Task goal: What you return should match the records below exactly.

Input material:
Calculated properties

Formula, Symmetry, Theory, Remark, Result
monoclinic Cu₂P₇, C2/m, rev-vdW-DF2, not checked against measurements, harmonic free energy of formation at 200 °C (from solid Cu and black phosphorus) -0.106 eV/atom; harmonic free energy of formation at 300 °C (from solid Cu and black phosphorus) -0.104 eV/atom; harmonic free energy of formation at 400 °C (from solid Cu and black phosphorus) -0.103 eV/atom
orthorhombic molybdenum(II) bromide, Cmce, optB88-vdW//rev-vdW-DF2, not checked against measurements, harmonic free energy of formation at 200 °C (from solid Mo and Br2 gas at 1 bar) -0.646 eV/atom; harmonic free energy of formation at 300 °C (from solid Mo and Br2 gas at 1 bar) -0.591 eV/atom; harmonic free energy of formation at 400 °C (from solid Mo and Br2 gas at 1 bar) -0.537 eV/atom
tetragonal AlPt₃, P4/mbm, RPBE//rev-vdW-DF2, not checked against measurements, harmonic free energy of formation at 200 °C -0.682 eV/atom; harmonic free energy of formation at 300 °C -0.680 eV/atom; harmonic free energy of formation at 400 °C -0.678 eV/atom
hexagonal niobium triiodide, P6₃/mcm, r²SCAN+rVV10//rev-vdW-DF2, not checked against measurements; has imaginary modes; open d shells are described poorly without a U, harmonic free energy of formation at 200 °C (from solid Nb and I2 gas at 1 bar) -0.590 eV/atom; harmonic free energy of formation at 300 °C (from solid Nb and I2 gas at 1 bar) -0.532 eV/atom; harmonic free energy of formation at 400 °C (from solid Nb and I2 gas at 1 bar) -0.476 eV/atom
β-Si3N4, P63/m, r²SCAN+rVV10//rev-vdW-DF2, not checked against measurements; has imaginary modes, harmonic free energy of formation at 200 °C (from solid Si and N2 gas at 1 bar) -1.048 eV/atom; harmonic free energy of formation at 300 °C (from solid Si and N2 gas at 1 bar) -0.992 eV/atom; harmonic free energy of formation at 400 °C (from solid Si and N2 gas at 1 bar) -0.936 eV/atom
ScB12, Fm-3m, RPBE//rev-vdW-DF2, not checked against measurements, harmonic free energy of formation at 200 °C -0.220 eV/atom; harmonic free energy of formation at 300 °C -0.222 eV/atom; harmonic free energy of formation at 400 °C -0.225 eV/atom
alpha-aluminum hydride, -, RPBE//rev-vdW-DF2, not checked against measurements, harmonic free energy of formation at 200 °C (from solid Al and H2 gas at 1 bar) 0.330 eV/atom; harmonic free energy of formation at 300 °C (from solid Al and H2 gas at 1 bar) 0.382 eV/atom; harmonic free energy of formation at 400 °C (from solid Al and H2 gas at 1 bar) 0.435 eV/atom
beta-TiCl3, P63/mcm, rev-vdW-DF2, not checked against measurements; has imaginary modes; open d shells are described poorly without a U, harmonic free energy of formation at 200 °C (from solid Ti and Cl2 gas at 1 bar) -1.504 eV/atom; harmonic free energy of formation at 300 °C (from solid Ti and Cl2 gas at 1 bar) -1.447 eV/atom; harmonic free energy of formation at 400 °C (from solid Ti and Cl2 gas at 1 bar) -1.390 eV/atom
RhO2, P42/mnm, rev-vdW-DF2, not checked against measurements; open d shells are described poorly without a U, harmonic free energy of formation at 200 °C (from solid Rh and O2 gas at 1 bar) -0.614 eV/atom; harmonic free energy of formation at 300 °C (from solid Rh and O2 gas at 1 bar) -0.549 eV/atom; harmonic free energy of formation at 400 °C (from solid Rh and O2 gas at 1 bar) -0.485 eV/atom
rock-salt zirconium nitride, Fm3̄m, optB88-vdW//rev-vdW-DF2, not checked against measurements, harmonic free energy of formation at 200 °C (from solid Zr and N2 gas at 1 bar) -1.712 eV/atom; harmonic free energy of formation at 300 °C (from solid Zr and N2 gas at 1 bar) -1.664 eV/atom; harmonic free energy of formation at 400 °C (from solid Zr and N2 gas at 1 bar) -1.616 eV/atom
monoclinic niobium tetrabromide, C2/m, rev-vdW-DF2, not checked against measurements, harmonic free energy of formation at 200 °C (from solid Nb and Br2 gas at 1 bar) -0.836 eV/atom; harmonic free energy of formation at 300 °C (from solid Nb and Br2 gas at 1 bar) -0.772 eV/atom; harmonic free energy of formation at 400 °C (from solid Nb and Br2 gas at 1 bar) -0.709 eV/atom
α-AlF3, R-3c, r²SCAN+rVV10//rev-vdW-DF2, not checked against measurements, harmonic free energy of formation at 200 °C (from solid Al and F2 gas at 1 bar) -3.568 eV/atom; harmonic free energy of formation at 300 °C (from solid Al and F2 gas at 1 bar) -3.502 eV/atom; harmonic free energy of formation at 400 °C (from solid Al and F2 gas at 1 bar) -3.436 eV/atom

Result below:
Calculated properties

Formula, Symmetry, Theory, Remark, Result
monoclinic Cu₂P₇, C2/m, rev-vdW-DF2, not checked against measurements, harmonic free energy of formation at 200 °C (from solid Cu and black phosphorus) -0.106 eV/atom; harmonic free energy of formation at 300 °C (from solid Cu and black phosphorus) -0.104 eV/atom; harmonic free energy of formation at 400 °C (from solid Cu and black phosphorus) -0.103 eV/atom
orthorhombic molybdenum(II) bromide, Cmce, optB88-vdW//rev-vdW-DF2, not checked against measurements, harmonic free energy of formation at 200 °C (from solid Mo and Br2 gas at 1 bar) -0.646 eV/atom; harmonic free energy of formation at 300 °C (from solid Mo and Br2 gas at 1 bar) -0.591 eV/atom; harmonic free energy of formation at 400 °C (from solid Mo and Br2 gas at 1 bar) -0.537 eV/atom
tetragonal AlPt₃, P4/mbm, RPBE//rev-vdW-DF2, not checked against measurements, harmonic free energy of formation at 200 °C -0.682 eV/atom; harmonic free energy of formation at 300 °C -0.680 eV/atom; harmonic free energy of formation at 400 °C -0.678 eV/atom
hexagonal niobium triiodide, P6₃/mcm, r²SCAN+rVV10//rev-vdW-DF2, not checked against measurements; has imaginary modes; open d shells are described poorly without a U, harmonic free energy of formation at 200 °C (from solid Nb and I2 gas at 1 bar) -0.590 eV/atom; harmonic free energy of formation at 300 °C (from solid Nb and I2 gas at 1 bar) -0.532 eV/atom; harmonic free energy of formation at 400 °C (from solid Nb and I2 gas at 1 bar) -0.476 eV/atom
β-Si3N4, P63/m, r²SCAN+rVV10//rev-vdW-DF2, not checked against measurements; has imaginary modes, harmonic free energy of formation at 200 °C (from solid Si and N2 gas at 1 bar) -1.048 eV/atom; harmonic free energy of formation at 300 °C (from solid Si and N2 gas at 1 bar) -0.992 eV/atom; harmonic free energy of formation at 400 °C (from solid Si and N2 gas at 1 bar) -0.936 eV/atom
ScB12, Fm-3m, RPBE//rev-vdW-DF2, not checked against measurements, harmonic free energy of formation at 200 °C -0.220 eV/atom; harmonic free energy of formation at 300 °C -0.222 eV/atom; harmonic free energy of formation at 400 °C -0.225 eV/atom
alpha-aluminum hydride, -, RPBE//rev-vdW-DF2, not checked against measurements, harmonic free energy of formation at 200 °C (from solid Al and H2 gas at 1 bar) 0.330 eV/atom; harmonic free energy of formation at 300 °C (from solid Al and H2 gas at 1 bar) 0.382 eV/atom; harmonic free energy of formation at 400 °C (from solid Al and H2 gas at 1 bar) 0.435 eV/atom
beta-TiCl3, P63/mcm, rev-vdW-DF2, not checked against measurements; has imaginary modes; open d shells are described poorly without a U, harmonic free energy of formation at 200 °C (from solid Ti and Cl2 gas at 1 bar) -1.504 eV/atom; harmonic free energy of formation at 300 °C (from solid Ti and Cl2 gas at 1 bar) -1.447 eV/atom; harmonic free energy of formation at 400 °C (from solid Ti and Cl2 gas at 1 bar) -1.390 eV/atom
RhO2, P42/mnm, rev-vdW-DF2, not checked against measurements; open d shells are described poorly without a U, harmonic free energy of formation at 200 °C (from solid Rh and O2 gas at 1 bar) -0.614 eV/atom; harmonic free energy of formation at 300 °C (from solid Rh and O2 gas at 1 bar) -0.549 eV/atom; harmonic free energy of formation at 400 °C (from solid Rh and O2 gas at 1 bar) -0.485 eV/atom
rock-salt zirconium nitride, Fm3̄m, optB88-vdW//rev-vdW-DF2, not checked against measurements, harmonic free energy of formation at 200 °C (from solid Zr and N2 gas at 1 bar) -1.712 eV/atom; harmonic free energy of formation at 300 °C (from solid Zr and N2 gas at 1 bar) -1.664 eV/atom; harmonic free energy of formation at 400 °C (from solid Zr and N2 gas at 1 bar) -1.616 eV/atom
monoclinic niobium tetrabromide, C2/m, rev-vdW-DF2, not checked against measurements, harmonic free energy of formation at 200 °C (from solid Nb and Br2 gas at 1 bar) -0.836 eV/atom; harmonic free energy of formation at 300 °C (from solid Nb and Br2 gas at 1 bar) -0.772 eV/atom; harmonic free energy of formation at 400 °C (from solid Nb and Br2 gas at 1 bar) -0.709 eV/atom
α-AlF3, R-3c, r²SCAN+rVV10//rev-vdW-DF2, not checked against measurements, harmonic free energy of formation at 200 °C (from solid Al and F2 gas at 1 bar) -3.568 eV/atom; harmonic free energy of formation at 300 °C (from solid Al and F2 gas at 1 bar) -3.502 eV/atom; harmonic free energy of formation at 400 °C (from solid Al and F2 gas at 1 bar) -3.436 eV/atom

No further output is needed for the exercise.